*Exercise requirements:*
Everything in the listing below needs to be retyped exactly.

*Input data:*
###
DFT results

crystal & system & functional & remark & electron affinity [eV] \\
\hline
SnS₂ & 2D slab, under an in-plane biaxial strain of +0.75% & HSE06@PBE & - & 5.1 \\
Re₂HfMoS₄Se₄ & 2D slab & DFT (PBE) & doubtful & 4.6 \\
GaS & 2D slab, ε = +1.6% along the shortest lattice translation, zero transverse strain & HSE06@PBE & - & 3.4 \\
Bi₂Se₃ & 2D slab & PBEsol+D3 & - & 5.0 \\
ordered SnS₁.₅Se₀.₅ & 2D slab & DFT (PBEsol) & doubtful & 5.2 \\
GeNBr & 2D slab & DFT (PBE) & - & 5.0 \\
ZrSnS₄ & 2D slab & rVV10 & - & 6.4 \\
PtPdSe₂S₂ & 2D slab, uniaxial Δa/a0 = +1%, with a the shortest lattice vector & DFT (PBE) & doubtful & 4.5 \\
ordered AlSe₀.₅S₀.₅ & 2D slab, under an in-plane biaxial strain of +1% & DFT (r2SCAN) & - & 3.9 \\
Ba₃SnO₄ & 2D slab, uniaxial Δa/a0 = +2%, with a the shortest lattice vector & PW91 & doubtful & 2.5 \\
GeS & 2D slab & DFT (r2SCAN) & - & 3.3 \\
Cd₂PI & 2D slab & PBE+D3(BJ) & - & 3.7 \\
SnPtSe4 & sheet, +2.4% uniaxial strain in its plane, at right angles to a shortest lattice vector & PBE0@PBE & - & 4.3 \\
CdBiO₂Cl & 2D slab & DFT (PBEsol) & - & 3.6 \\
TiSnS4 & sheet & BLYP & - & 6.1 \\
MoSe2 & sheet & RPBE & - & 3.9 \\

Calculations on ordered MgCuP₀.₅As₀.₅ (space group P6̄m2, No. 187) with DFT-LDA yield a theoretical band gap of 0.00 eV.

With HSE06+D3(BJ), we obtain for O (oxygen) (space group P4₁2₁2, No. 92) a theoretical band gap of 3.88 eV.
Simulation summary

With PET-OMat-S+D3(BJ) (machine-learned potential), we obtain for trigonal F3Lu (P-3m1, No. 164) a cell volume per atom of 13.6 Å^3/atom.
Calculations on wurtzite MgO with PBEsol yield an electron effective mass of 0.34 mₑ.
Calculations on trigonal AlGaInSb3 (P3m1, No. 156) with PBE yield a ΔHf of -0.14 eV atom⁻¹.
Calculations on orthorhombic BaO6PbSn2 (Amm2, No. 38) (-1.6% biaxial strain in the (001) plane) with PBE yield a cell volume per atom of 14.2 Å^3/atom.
###
*Result for this task:*
DFT results

crystal & system & functional & remark & electron affinity [eV] \\
\hline
SnS₂ & 2D slab, under an in-plane biaxial strain of +0.75% & HSE06@PBE & - & 5.1 \\
Re₂HfMoS₄Se₄ & 2D slab & DFT (PBE) & doubtful & 4.6 \\
GaS & 2D slab, ε = +1.6% along the shortest lattice translation, zero transverse strain & HSE06@PBE & - & 3.4 \\
Bi₂Se₃ & 2D slab & PBEsol+D3 & - & 5.0 \\
ordered SnS₁.₅Se₀.₅ & 2D slab & DFT (PBEsol) & doubtful & 5.2 \\
GeNBr & 2D slab & DFT (PBE) & - & 5.0 \\
ZrSnS₄ & 2D slab & rVV10 & - & 6.4 \\
PtPdSe₂S₂ & 2D slab, uniaxial Δa/a0 = +1%, with a the shortest lattice vector & DFT (PBE) & doubtful & 4.5 \\
ordered AlSe₀.₅S₀.₅ & 2D slab, under an in-plane biaxial strain of +1% & DFT (r2SCAN) & - & 3.9 \\
Ba₃SnO₄ & 2D slab, uniaxial Δa/a0 = +2%, with a the shortest lattice vector & PW91 & doubtful & 2.5 \\
GeS & 2D slab & DFT (r2SCAN) & - & 3.3 \\
Cd₂PI & 2D slab & PBE+D3(BJ) & - & 3.7 \\
SnPtSe4 & sheet, +2.4% uniaxial strain in its plane, at right angles to a shortest lattice vector & PBE0@PBE & - & 4.3 \\
CdBiO₂Cl & 2D slab & DFT (PBEsol) & - & 3.6 \\
TiSnS4 & sheet & BLYP & - & 6.1 \\
MoSe2 & sheet & RPBE & - & 3.9 \\

Calculations on ordered MgCuP₀.₅As₀.₅ (space group P6̄m2, No. 187) with DFT-LDA yield a theoretical band gap of 0.00 eV.

With HSE06+D3(BJ), we obtain for O (oxygen) (space group P4₁2₁2, No. 92) a theoretical band gap of 3.88 eV.
Simulation summary

With PET-OMat-S+D3(BJ) (machine-learned potential), we obtain for trigonal F3Lu (P-3m1, No. 164) a cell volume per atom of 13.6 Å^3/atom.
Calculations on wurtzite MgO with PBEsol yield an electron effective mass of 0.34 mₑ.
Calculations on trigonal AlGaInSb3 (P3m1, No. 156) with PBE yield a ΔHf of -0.14 eV atom⁻¹.
Calculations on orthorhombic BaO6PbSn2 (Amm2, No. 38) (-1.6% biaxial strain in the (001) plane) with PBE yield a cell volume per atom of 14.2 Å^3/atom.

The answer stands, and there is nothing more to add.